▶ About this task:
Go through the data that follows and restate each line exactly as it reads.

+++ Provided records +++

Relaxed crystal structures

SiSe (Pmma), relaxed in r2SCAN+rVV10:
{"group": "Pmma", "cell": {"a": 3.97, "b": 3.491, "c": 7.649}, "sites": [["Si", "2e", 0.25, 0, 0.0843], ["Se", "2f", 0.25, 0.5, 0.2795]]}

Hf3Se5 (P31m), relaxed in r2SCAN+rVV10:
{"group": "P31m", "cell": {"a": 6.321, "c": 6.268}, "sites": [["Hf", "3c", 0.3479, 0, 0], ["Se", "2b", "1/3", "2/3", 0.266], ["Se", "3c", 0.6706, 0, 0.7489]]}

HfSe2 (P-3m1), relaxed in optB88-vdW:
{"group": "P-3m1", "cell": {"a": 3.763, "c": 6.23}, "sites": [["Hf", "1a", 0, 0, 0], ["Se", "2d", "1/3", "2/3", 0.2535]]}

+++

▶ Exercise result:
Relaxed crystal structures

SiSe (Pmma), relaxed in r2SCAN+rVV10:
{"group": "Pmma", "cell": {"a": 3.97, "b": 3.491, "c": 7.649}, "sites": [["Si", "2e", 0.25, 0, 0.0843], ["Se", "2f", 0.25, 0.5, 0.2795]]}

Hf3Se5 (P31m), relaxed in r2SCAN+rVV10:
{"group": "P31m", "cell": {"a": 6.321, "c": 6.268}, "sites": [["Hf", "3c", 0.3479, 0, 0], ["Se", "2b", "1/3", "2/3", 0.266], ["Se", "3c", 0.6706, 0, 0.7489]]}

HfSe2 (P-3m1), relaxed in optB88-vdW:
{"group": "P-3m1", "cell": {"a": 3.763, "c": 6.23}, "sites": [["Hf", "1a", 0, 0, 0], ["Se", "2d", "1/3", "2/3", 0.2535]]}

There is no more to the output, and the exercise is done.